» **Directions**:
Produce a copy of every line in the records that holds the string "Fermi".

──────── Supplied entries ────────

With PBEsol, we obtain for the (100) surface of AgBiF4 (I41md) (11.5 Å film) a conduction band minimum below the vacuum level of 3.74 eV.
With MACE-MPA-0 (machine-learned potential), we obtain for rhombohedral LaSc3O6 (R3, no. 146) a bulk modulus of 136 GPa.
Calculations on a neutral Sn monovacancy (V_Sn) in orthorhombic Ba3SnS4 (Pmm2, no. 25) (pure-element reservoirs, 32-atom supercell) with r2SCAN+SOC yield a defect formation enthalpy ΔH_f of 0.34 eV.
With HSE06, we obtain for a (010)-oriented surface of monoclinic Sr2GeNAs (P2_1/m, no. 11) (t_film = 5.9 Å) an average nearest-neighbor distance ⟨d_NN⟩ of 2.285 angstrom, a slab thickness d between the centres of the outermost atoms of 5.053 angstrom and a minimum interatomic distance of 1.731 angstrom.
Calculations on a substitutional As impurity at the Se site (As_Se) (next to 4 Ca) in orthorhombic BaCa2MgSe4 (Cmcm, no. 63) (sublattice concentration 1/16) with r²SCAN yield a total magnetic moment per cell of 1 μB and a highest spin moment of any atom of 0.547 μB.
With r²SCAN, we obtain for a neutral Ga monovacancy (V_Ga) (site 3 of 4) in tetragonal La2NiGa10 (I4/mmm, no. 139) (supercell size: 26 atoms) an average displacement of first-nearest-neighbor atoms away from the defect site of -0.210 angstrom and a largest displacement magnitude among host-lattice atoms of 0.330 angstrom.
With r²SCAN, we obtain for rhombohedral Ag3Cu4 (R3, no. 146) a density of states within about 0.4 eV of the Fermi energy of 0.275 states/eV per atom.
Calculations on a neutral H interstitial in YLuGe2O7 (C2) (33-atom cell) with PBEsol yield a largest displacement magnitude among host-lattice atoms of 0.793 angstrom.
Calculations on a (010)-oriented surface of orthorhombic Mn2Rh3Si (Cmmm, no. 65) (t_film = 6.3 Å) with HSE06 (remark: doubtful: it includes the strain energy of another functional's geometry) yield a surface energy per unit area of 1.99 J/m^2.
Calculations on PrTeCl (P4/nmm) with PBEsol yield a highest spin moment of any atom of 2.041 μB.
With r²SCAN, we obtain for trigonal HfPd3Ga2 (P-3m1, no. 164) a length of lattice vector a of 4.440 angstrom and a c of 11.04 angstrom.
Calculations on a (100)-oriented surface of tetragonal YHfNi (P4/nmm, no. 129) (t_film = 13.3 Å) with r2SCAN+rVV10 yield a WF of 3.35 eV.
Calculations on orthorhombic Ta4TiPt3 (Cmmm, no. 65) with MACE-MPA-0 (machine-learned potential) (remark: doubtful: it relaxed to a cell whose proportions differ from the given one's by over 8%) yield a bulk modulus of 231 GPa.
Calculations on a substitutional Pd impurity at the Cu site (Pd_Cu) (6-fold site) in hexagonal ScCu5 (P6/mmm, no. 191) (doped with 10% palladium) with HSE06 yield a density of states within about 0.4 eV of the Fermi energy of 0.394 states/eV per atom.
With PET-OMat-S (machine-learned potential), we obtain for monoclinic CsZnInP2 (C2/m, no. 12) a mean atomic volume of 29.2 Å3/atom.
With HSE06, we obtain for hexagonal ordered Ta0.5Nb0.5Pd3 (P-6m2, no. 187) an isotropic aggregate V_S of 2.726 km/s and an elastic Debye temperature θ_D of 367.0 K.
With r2SCAN+rVV10, we obtain for monoclinic MoGaO3 (C2/c, no. 15) (remark: not the ground state; doubtful: it includes the strain energy of another functional's geometry) an E_f of -1.78 eV atom⁻¹.
Measurements on DyCuAl (P-62m) find a saturation moment per atom of 2.89 μB (Fe2P type, printed per rare-earth atom). Calculations on hexagonal DyCuAl (P-62m, no. 189) with r²SCAN yield a magnetization M of 1.71 μ_B/atom.
Calculations on CaSn2Te3 (Immm) with LDA (remark: doubtful: it includes the strain energy of another functional's geometry) yield an E_f of -0.72 eV atom⁻¹.
Calculations on a substitutional Ti impurity at the Cu site (Ti_Cu) (site 2 of 2) in kesterite-type Cu2ZnGeTe4 (sublattice concentration 1/8) with r2SCAN+rVV10 (remark: doubtful: it includes the strain energy of another functional's geometry) yield a substitution energy E_sub of 0.11 eV.
With HSE06, we obtain for a (0001)-oriented surface of hexagonal Mn3Co (P6_3/mmc, no. 194) (t_film = 3.9 Å) a density of states within about 0.2 eV of the Fermi energy of 0.842 states/eV per atom.
With PBEsol, we obtain for a substitutional P impurity at the O site (P_O) (site 3 of 4) in monoclinic Ba2VO4 (P2_1/c, no. 14) (sublattice concentration 1/16) a substitution energy E_sub of 3.53 eV.
Calculations on tetragonal Y4NbN5 (I4, no. 79) with r²SCAN yield a length of lattice vector a of 7.523 angstrom, a c of 4.825 angstrom, a density of 6.306 g/cm^3, an average nearest-neighbor distance ⟨d_NN⟩ of 2.271 angstrom and a minimum interatomic distance of 2.107 angstrom.
With LDA, we obtain for a neutral W vacancy (site 2 of 3) in W3MoSSe7 (Pm) (24-atom cell, from the pure elements) (remark: doubtful: it includes the strain energy of another functional's geometry) a defect formation enthalpy ΔH_f of 4.90 eV.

────────

» **Exercise solution**:
With r²SCAN, we obtain for rhombohedral Ag3Cu4 (R3, no. 146) a density of states within about 0.4 eV of the Fermi energy of 0.275 states/eV per atom.
Calculations on a substitutional Pd impurity at the Cu site (Pd_Cu) (6-fold site) in hexagonal ScCu5 (P6/mmm, no. 191) (doped with 10% palladium) with HSE06 yield a density of states within about 0.4 eV of the Fermi energy of 0.394 states/eV per atom.
With HSE06, we obtain for a (0001)-oriented surface of hexagonal Mn3Co (P6_3/mmc, no. 194) (t_film = 3.9 Å) a density of states within about 0.2 eV of the Fermi energy of 0.842 states/eV per atom.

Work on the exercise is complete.